# WORK TO COMPLETE
In the material below, identify each line bearing the word "vacancy". Reproduce those lines.

════════════════════

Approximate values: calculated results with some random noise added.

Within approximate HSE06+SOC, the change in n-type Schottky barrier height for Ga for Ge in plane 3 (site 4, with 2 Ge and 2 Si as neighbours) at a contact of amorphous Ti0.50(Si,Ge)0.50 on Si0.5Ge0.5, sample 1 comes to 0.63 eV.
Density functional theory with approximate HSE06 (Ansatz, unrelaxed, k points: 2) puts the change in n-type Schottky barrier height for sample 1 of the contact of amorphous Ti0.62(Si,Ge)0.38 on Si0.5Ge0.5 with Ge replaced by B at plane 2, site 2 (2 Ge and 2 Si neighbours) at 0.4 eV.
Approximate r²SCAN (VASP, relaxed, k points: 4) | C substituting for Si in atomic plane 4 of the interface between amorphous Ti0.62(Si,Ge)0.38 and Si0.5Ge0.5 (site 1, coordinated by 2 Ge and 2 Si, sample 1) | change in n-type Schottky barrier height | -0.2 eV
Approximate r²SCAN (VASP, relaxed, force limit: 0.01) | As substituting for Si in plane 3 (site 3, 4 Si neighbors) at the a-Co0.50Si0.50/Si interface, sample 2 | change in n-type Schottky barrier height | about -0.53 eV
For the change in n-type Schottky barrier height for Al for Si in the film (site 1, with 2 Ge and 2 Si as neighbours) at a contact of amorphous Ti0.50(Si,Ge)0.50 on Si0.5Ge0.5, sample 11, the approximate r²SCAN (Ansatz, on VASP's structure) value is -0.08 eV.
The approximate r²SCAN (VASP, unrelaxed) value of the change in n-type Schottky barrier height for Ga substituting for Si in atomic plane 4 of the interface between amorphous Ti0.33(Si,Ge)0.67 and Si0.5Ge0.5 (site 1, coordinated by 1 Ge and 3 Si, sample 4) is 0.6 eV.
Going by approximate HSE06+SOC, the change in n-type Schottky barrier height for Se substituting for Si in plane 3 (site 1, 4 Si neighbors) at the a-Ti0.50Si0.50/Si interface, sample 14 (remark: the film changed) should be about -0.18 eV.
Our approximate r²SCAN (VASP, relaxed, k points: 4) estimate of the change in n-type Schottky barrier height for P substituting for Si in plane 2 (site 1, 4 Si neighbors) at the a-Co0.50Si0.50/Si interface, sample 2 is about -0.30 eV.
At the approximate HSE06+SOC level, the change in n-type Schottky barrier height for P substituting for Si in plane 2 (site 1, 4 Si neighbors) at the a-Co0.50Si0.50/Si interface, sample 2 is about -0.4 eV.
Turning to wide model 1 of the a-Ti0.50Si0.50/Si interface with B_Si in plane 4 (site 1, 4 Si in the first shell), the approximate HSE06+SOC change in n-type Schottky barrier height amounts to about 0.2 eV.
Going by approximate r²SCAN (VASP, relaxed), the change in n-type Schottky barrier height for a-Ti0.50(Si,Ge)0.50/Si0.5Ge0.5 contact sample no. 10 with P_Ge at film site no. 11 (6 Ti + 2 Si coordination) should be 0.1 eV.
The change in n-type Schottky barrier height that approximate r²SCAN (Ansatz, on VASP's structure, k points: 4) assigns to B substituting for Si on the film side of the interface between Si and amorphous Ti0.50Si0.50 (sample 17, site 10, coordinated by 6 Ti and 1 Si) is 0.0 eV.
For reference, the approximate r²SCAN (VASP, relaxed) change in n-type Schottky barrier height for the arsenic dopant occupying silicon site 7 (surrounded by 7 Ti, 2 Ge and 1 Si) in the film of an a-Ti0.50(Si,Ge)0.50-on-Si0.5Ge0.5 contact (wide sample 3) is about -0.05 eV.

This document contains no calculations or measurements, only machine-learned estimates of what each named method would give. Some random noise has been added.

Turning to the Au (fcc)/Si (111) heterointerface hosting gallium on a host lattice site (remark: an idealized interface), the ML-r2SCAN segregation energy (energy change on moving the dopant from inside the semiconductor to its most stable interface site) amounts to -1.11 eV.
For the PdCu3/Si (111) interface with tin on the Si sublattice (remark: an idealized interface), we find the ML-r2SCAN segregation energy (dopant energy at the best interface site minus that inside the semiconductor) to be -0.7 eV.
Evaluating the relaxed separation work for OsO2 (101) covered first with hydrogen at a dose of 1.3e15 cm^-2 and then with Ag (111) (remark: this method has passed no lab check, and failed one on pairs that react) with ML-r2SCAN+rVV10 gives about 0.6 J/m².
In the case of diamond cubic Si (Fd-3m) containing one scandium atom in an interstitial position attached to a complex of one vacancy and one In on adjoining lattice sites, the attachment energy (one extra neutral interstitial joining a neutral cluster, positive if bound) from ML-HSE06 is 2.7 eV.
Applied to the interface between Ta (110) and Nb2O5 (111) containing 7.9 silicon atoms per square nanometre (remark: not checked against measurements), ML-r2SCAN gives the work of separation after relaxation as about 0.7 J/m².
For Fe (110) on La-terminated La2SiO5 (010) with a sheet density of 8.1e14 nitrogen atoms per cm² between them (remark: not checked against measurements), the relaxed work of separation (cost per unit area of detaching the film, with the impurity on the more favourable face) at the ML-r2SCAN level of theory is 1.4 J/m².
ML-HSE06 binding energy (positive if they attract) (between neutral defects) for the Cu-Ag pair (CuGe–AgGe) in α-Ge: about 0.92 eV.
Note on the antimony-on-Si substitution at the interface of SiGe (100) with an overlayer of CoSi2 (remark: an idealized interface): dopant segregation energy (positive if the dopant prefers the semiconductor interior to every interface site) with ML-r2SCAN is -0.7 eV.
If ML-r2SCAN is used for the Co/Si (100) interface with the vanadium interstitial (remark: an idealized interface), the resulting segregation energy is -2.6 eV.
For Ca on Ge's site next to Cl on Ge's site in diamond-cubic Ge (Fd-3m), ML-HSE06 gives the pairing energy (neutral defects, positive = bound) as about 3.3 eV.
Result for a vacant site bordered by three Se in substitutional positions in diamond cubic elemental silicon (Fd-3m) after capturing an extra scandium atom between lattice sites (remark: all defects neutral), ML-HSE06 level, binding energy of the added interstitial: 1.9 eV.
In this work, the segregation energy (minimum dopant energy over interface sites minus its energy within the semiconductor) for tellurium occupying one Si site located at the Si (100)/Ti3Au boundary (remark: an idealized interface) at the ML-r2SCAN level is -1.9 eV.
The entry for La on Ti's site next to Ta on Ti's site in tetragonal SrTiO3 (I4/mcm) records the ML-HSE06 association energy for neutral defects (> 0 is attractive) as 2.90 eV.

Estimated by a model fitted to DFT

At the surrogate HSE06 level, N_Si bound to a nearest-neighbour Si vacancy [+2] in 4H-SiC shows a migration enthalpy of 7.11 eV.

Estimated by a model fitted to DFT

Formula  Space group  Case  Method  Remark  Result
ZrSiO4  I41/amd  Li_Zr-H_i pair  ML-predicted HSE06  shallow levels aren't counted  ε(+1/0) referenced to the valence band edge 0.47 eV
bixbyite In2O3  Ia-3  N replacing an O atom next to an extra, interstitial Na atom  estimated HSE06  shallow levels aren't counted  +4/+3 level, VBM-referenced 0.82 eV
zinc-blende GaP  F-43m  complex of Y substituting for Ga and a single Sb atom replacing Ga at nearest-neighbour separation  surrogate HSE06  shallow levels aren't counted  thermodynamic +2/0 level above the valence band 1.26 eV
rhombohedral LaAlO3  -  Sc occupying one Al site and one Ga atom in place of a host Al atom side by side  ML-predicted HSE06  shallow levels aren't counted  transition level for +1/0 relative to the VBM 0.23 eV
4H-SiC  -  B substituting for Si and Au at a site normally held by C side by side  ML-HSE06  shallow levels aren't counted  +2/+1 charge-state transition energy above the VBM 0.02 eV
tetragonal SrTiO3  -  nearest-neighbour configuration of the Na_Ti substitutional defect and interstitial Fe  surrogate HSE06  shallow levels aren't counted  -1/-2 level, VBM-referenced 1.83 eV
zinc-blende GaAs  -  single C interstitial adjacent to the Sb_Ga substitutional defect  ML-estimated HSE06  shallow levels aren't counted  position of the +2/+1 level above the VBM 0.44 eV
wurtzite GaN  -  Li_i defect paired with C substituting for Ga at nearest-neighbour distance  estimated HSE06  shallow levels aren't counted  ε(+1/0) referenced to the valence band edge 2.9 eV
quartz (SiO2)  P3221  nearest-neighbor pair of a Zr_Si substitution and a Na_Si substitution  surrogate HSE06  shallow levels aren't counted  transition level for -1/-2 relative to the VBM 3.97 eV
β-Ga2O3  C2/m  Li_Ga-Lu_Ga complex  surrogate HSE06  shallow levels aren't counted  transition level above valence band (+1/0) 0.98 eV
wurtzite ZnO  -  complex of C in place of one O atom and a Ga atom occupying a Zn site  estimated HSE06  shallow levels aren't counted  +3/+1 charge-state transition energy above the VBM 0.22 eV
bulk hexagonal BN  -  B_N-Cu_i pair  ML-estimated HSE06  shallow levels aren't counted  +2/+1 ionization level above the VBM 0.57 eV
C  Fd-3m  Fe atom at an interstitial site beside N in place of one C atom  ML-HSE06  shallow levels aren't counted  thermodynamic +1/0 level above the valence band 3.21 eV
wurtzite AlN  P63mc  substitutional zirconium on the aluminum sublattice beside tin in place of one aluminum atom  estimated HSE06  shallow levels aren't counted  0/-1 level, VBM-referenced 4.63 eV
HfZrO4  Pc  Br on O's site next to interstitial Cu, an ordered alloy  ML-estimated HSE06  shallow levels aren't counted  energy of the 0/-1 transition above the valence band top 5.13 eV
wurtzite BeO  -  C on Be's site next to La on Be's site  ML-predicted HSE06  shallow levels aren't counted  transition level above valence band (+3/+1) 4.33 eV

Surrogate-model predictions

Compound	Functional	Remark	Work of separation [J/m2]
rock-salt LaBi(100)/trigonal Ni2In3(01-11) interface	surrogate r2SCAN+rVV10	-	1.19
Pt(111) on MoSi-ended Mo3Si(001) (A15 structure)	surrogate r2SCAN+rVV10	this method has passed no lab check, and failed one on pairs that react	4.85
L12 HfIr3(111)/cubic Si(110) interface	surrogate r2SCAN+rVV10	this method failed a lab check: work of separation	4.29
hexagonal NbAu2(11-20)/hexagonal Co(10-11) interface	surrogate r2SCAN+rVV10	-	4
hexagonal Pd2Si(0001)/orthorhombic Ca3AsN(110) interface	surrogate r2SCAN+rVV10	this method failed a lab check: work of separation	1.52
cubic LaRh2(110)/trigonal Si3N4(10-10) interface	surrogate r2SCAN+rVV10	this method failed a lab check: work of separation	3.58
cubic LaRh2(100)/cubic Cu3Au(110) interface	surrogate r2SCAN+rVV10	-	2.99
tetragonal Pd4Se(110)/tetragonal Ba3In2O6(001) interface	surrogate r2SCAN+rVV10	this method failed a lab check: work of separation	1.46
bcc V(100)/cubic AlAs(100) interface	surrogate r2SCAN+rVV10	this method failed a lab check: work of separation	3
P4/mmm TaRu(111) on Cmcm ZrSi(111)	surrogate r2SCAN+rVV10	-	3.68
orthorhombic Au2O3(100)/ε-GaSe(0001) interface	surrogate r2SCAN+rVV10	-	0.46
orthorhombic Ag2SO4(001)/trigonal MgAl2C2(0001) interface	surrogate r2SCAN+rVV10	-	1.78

════════════════════

# COMPLETED EXERCISE
In the case of diamond cubic Si (Fd-3m) containing one scandium atom in an interstitial position attached to a complex of one vacancy and one In on adjoining lattice sites, the attachment energy (one extra neutral interstitial joining a neutral cluster, positive if bound) from ML-HSE06 is 2.7 eV.
At the surrogate HSE06 level, N_Si bound to a nearest-neighbour Si vacancy [+2] in 4H-SiC shows a migration enthalpy of 7.11 eV.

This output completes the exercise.